§ Activity: Using the records below, give again exactly the lines from the line that contains "total ionisation cross section σ_ion for 8 eV electrons: 1.14" through the line that contains "total ionisation cross section σ_ion for 8 eV electrons: 0.0212", both ends included, and only those.

(Stored data)
○ ○ ○ ○ ○

## gaseous GeBr, name: bromogermylidyne radical
binary-encounter-Bethe (BEB) theory on Hartree-Fock orbitals with an ωB97M-V threshold results
remark: not checked against measurements
total ionisation cross section σ_ion for 8 eV electrons: 0.141 Å²
total ionisation cross section σ_ion for 10 eV electrons: 0.593 Å²
total ionisation cross section σ_ion for 12 eV electrons: 1.21 Å²
total ionisation cross section σ_ion for 15 eV electrons: 2.82 Å²
total ionisation cross section σ_ion for 20 eV electrons: 4.90 Å²
total ionisation cross section σ_ion for 30 eV electrons: 7.15 Å²

## gaseous Ru(MeCp), name: (methylcyclopentadienyl)ruthenium
binary-encounter-Bethe (BEB) theory on Hartree-Fock orbitals with an ωB97M-V threshold results
remark: not checked against measurements; Hartree-Fock's electronic state may differ from DFT's
total ionisation cross section σ_ion for 8 eV electrons: 0.517 Å²
total ionisation cross section σ_ion for 10 eV electrons: 1.47 Å²
total ionisation cross section σ_ion for 12 eV electrons: 2.90 Å²
total ionisation cross section σ_ion for 15 eV electrons: 5.16 Å²
total ionisation cross section σ_ion for 20 eV electrons: 9.34 Å²
total ionisation cross section σ_ion for 30 eV electrons: 15.2 Å²

## gaseous Ag(PH3), name: (phosphine)silver
binary-encounter-Bethe (BEB) theory on Hartree-Fock orbitals with an ωB97M-V threshold results
remark: not checked against measurements; Hartree-Fock's electronic state may differ from DFT's
total ionisation cross section σ_ion for 8 eV electrons: 1.14 Å²
total ionisation cross section σ_ion for 10 eV electrons: 1.90 Å²
total ionisation cross section σ_ion for 12 eV electrons: 2.49 Å²
total ionisation cross section σ_ion for 15 eV electrons: 3.44 Å²
total ionisation cross section σ_ion for 20 eV electrons: 5.51 Å²
total ionisation cross section σ_ion for 30 eV electrons: 8.12 Å²

## gaseous Mo(OH)2, name: dihydroxomolybdenum
binary-encounter-Bethe (BEB) theory on Hartree-Fock orbitals with an ωB97M-V threshold results
remark: not checked against measurements; Hartree-Fock's electronic state may differ from DFT's
total ionisation cross section σ_ion for 8 eV electrons: 0.0212 Å²
total ionisation cross section σ_ion for 10 eV electrons: 0.274 Å²
total ionisation cross section σ_ion for 12 eV electrons: 0.648 Å²
total ionisation cross section σ_ion for 15 eV electrons: 1.53 Å²
total ionisation cross section σ_ion for 20 eV electrons: 3.29 Å²
total ionisation cross section σ_ion for 30 eV electrons: 5.76 Å²

## gaseous Fe(CO)4, name: tetracarbonyliron
binary-encounter-Bethe (BEB) theory on Hartree-Fock orbitals with an ωB97M-V threshold results
remark: not checked against measurements; Hartree-Fock's electronic state may differ from DFT's; a ground state's spin is unsure
total ionisation cross section σ_ion for 8 eV electrons: 0.0155 Å²
total ionisation cross section σ_ion for 10 eV electrons: 0.335 Å²
total ionisation cross section σ_ion for 12 eV electrons: 0.677 Å²
total ionisation cross section σ_ion for 15 eV electrons: 1.18 Å²
total ionisation cross section σ_ion for 20 eV electrons: 2.59 Å²
total ionisation cross section σ_ion for 30 eV electrons: 6.41 Å²

## gaseous GaMe(OEt), name: ethoxo(methyl)gallium
binary-encounter-Bethe (BEB) theory on Hartree-Fock orbitals with an ωB97M-V threshold results
remark: not checked against measurements
total ionisation cross section σ_ion for 8 eV electrons: 0.0617 Å²
total ionisation cross section σ_ion for 10 eV electrons: 0.346 Å²
total ionisation cross section σ_ion for 12 eV electrons: 0.694 Å²
total ionisation cross section σ_ion for 15 eV electrons: 1.73 Å²
total ionisation cross section σ_ion for 20 eV electrons: 4.48 Å²
total ionisation cross section σ_ion for 30 eV electrons: 8.49 Å²

## gaseous GaH(NMe2)2, name: bis(dimethylamido)hydridogallium
binary-encounter-Bethe (BEB) theory on Hartree-Fock orbitals with an ωB97M-V threshold results
remark: not checked against measurements
total ionisation cross section σ_ion for 8 eV electrons: 0.0405 Å²
total ionisation cross section σ_ion for 10 eV electrons: 0.481 Å²
total ionisation cross section σ_ion for 12 eV electrons: 1.12 Å²
total ionisation cross section σ_ion for 15 eV electrons: 2.64 Å²
total ionisation cross section σ_ion for 20 eV electrons: 6.49 Å²
total ionisation cross section σ_ion for 30 eV electrons: 12.4 Å²

## gaseous Mo(PhEt), name: (ethylbenzene)molybdenum
binary-encounter-Bethe (BEB) theory on Hartree-Fock orbitals with an ωB97M-V threshold results
remark: not checked against measurements; Hartree-Fock's electronic state may differ from DFT's
total ionisation cross section σ_ion for 8 eV electrons: 1.98 Å²
total ionisation cross section σ_ion for 10 eV electrons: 3.82 Å²
total ionisation cross section σ_ion for 12 eV electrons: 5.79 Å²
total ionisation cross section σ_ion for 15 eV electrons: 8.93 Å²
total ionisation cross section σ_ion for 20 eV electrons: 14.4 Å²
total ionisation cross section σ_ion for 30 eV electrons: 21.7 Å²

## gaseous HfH2, name: hafnium dihydride
binary-encounter-Bethe (BEB) theory on Hartree-Fock orbitals with an ωB97M-V threshold results
remark: not checked against measurements; Hartree-Fock's electronic state may differ from DFT's; spin-contaminated
total ionisation cross section σ_ion for 8 eV electrons: 0.241 Å²
total ionisation cross section σ_ion for 10 eV electrons: 0.951 Å²
total ionisation cross section σ_ion for 12 eV electrons: 1.73 Å²
total ionisation cross section σ_ion for 15 eV electrons: 3.14 Å²
total ionisation cross section σ_ion for 20 eV electrons: 4.84 Å²
total ionisation cross section σ_ion for 30 eV electrons: 6.43 Å²

## gaseous BMe2(OH2), name: aquadimethylboron
binary-encounter-Bethe (BEB) theory on Hartree-Fock orbitals with an ωB97M-V threshold results
remark: not checked against measurements
total ionisation cross section σ_ion for 8 eV electrons: 0.590 Å²
total ionisation cross section σ_ion for 10 eV electrons: 1.06 Å²
total ionisation cross section σ_ion for 12 eV electrons: 1.43 Å²
total ionisation cross section σ_ion for 15 eV electrons: 2.34 Å²
total ionisation cross section σ_ion for 20 eV electrons: 4.63 Å²
total ionisation cross section σ_ion for 30 eV electrons: 7.94 Å²

## gaseous AlMe(NCO), name: (isocyanato)(methyl)aluminium
binary-encounter-Bethe (BEB) theory on Hartree-Fock orbitals with an ωB97M-V threshold results
remark: not checked against measurements
total ionisation cross section σ_ion for 8 eV electrons: 0.0707 Å²
total ionisation cross section σ_ion for 10 eV electrons: 0.438 Å²
total ionisation cross section σ_ion for 12 eV electrons: 0.758 Å²
total ionisation cross section σ_ion for 15 eV electrons: 1.72 Å²
total ionisation cross section σ_ion for 20 eV electrons: 3.76 Å²
total ionisation cross section σ_ion for 30 eV electrons: 6.87 Å²

## gaseous Rh(OMe), name: methoxorhodium
binary-encounter-Bethe (BEB) theory on Hartree-Fock orbitals with an ωB97M-V threshold results
remark: not checked against measurements; Hartree-Fock's electronic state may differ from DFT's
total ionisation cross section σ_ion for 8 eV electrons: 0.00213 Å²
total ionisation cross section σ_ion for 10 eV electrons: 0.205 Å²
total ionisation cross section σ_ion for 12 eV electrons: 0.813 Å²
total ionisation cross section σ_ion for 15 eV electrons: 2.05 Å²
total ionisation cross section σ_ion for 20 eV electrons: 4.32 Å²
total ionisation cross section σ_ion for 30 eV electrons: 7.41 Å²

## gaseous AlEtCl, name: chloro(ethyl)aluminium
binary-encounter-Bethe (BEB) theory on Hartree-Fock orbitals with an ωB97M-V threshold results
remark: not checked against measurements
total ionisation cross section σ_ion for 8 eV electrons: 0.0926 Å²
total ionisation cross section σ_ion for 10 eV electrons: 0.486 Å²
total ionisation cross section σ_ion for 12 eV electrons: 0.900 Å²
total ionisation cross section σ_ion for 15 eV electrons: 2.29 Å²
total ionisation cross section σ_ion for 20 eV electrons: 5.22 Å²
total ionisation cross section σ_ion for 30 eV electrons: 8.98 Å²

## gaseous HfCp(NMe2)2, name: (cyclopentadienyl)bis(dimethylamido)hafnium
binary-encounter-Bethe (BEB) theory on Hartree-Fock orbitals with an ωB97M-V threshold results
remark: not checked against measurements; Hartree-Fock's electronic state may differ from DFT's
total ionisation cross section σ_ion for 8 eV electrons: 0.842 Å²
total ionisation cross section σ_ion for 10 eV electrons: 1.92 Å²
total ionisation cross section σ_ion for 12 eV electrons: 3.60 Å²
total ionisation cross section σ_ion for 15 eV electrons: 6.42 Å²
total ionisation cross section σ_ion for 20 eV electrons: 12.7 Å²
total ionisation cross section σ_ion for 30 eV electrons: 22.1 Å²

## gaseous Zr(MeCp)2Me(OMe), name: methoxo(methyl)bis(methylcyclopentadienyl)zirconium
binary-encounter-Bethe (BEB) theory on Hartree-Fock orbitals with an ωB97M-V threshold results
remark: not checked against measurements; Hartree-Fock's electronic state may differ from DFT's
total ionisation cross section σ_ion for 8 eV electrons: 0.0141 Å²
total ionisation cross section σ_ion for 10 eV electrons: 0.971 Å²
total ionisation cross section σ_ion for 12 eV electrons: 2.79 Å²
total ionisation cross section σ_ion for 15 eV electrons: 6.09 Å²
total ionisation cross section σ_ion for 20 eV electrons: 13.9 Å²
total ionisation cross section σ_ion for 30 eV electrons: 25.7 Å²

## gaseous InH(OiPr), name: hydrido(isopropoxo)indium
binary-encounter-Bethe (BEB) theory on Hartree-Fock orbitals with an ωB97M-V threshold results
remark: not checked against measurements
total ionisation cross section σ_ion for 8 eV electrons: 0.0437 Å²
total ionisation cross section σ_ion for 10 eV electrons: 0.349 Å²
total ionisation cross section σ_ion for 12 eV electrons: 0.769 Å²
total ionisation cross section σ_ion for 15 eV electrons: 1.98 Å²
total ionisation cross section σ_ion for 20 eV electrons: 4.86 Å²
total ionisation cross section σ_ion for 30 eV electrons: 9.04 Å²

○ ○ ○ ○ ○

§ Answer space:
total ionisation cross section σ_ion for 8 eV electrons: 1.14 Å²
total ionisation cross section σ_ion for 10 eV electrons: 1.90 Å²
total ionisation cross section σ_ion for 12 eV electrons: 2.49 Å²
total ionisation cross section σ_ion for 15 eV electrons: 3.44 Å²
total ionisation cross section σ_ion for 20 eV electrons: 5.51 Å²
total ionisation cross section σ_ion for 30 eV electrons: 8.12 Å²

## gaseous Mo(OH)2, name: dihydroxomolybdenum
binary-encounter-Bethe (BEB) theory on Hartree-Fock orbitals with an ωB97M-V threshold results
remark: not checked against measurements; Hartree-Fock's electronic state may differ from DFT's
total ionisation cross section σ_ion for 8 eV electrons: 0.0212 Å²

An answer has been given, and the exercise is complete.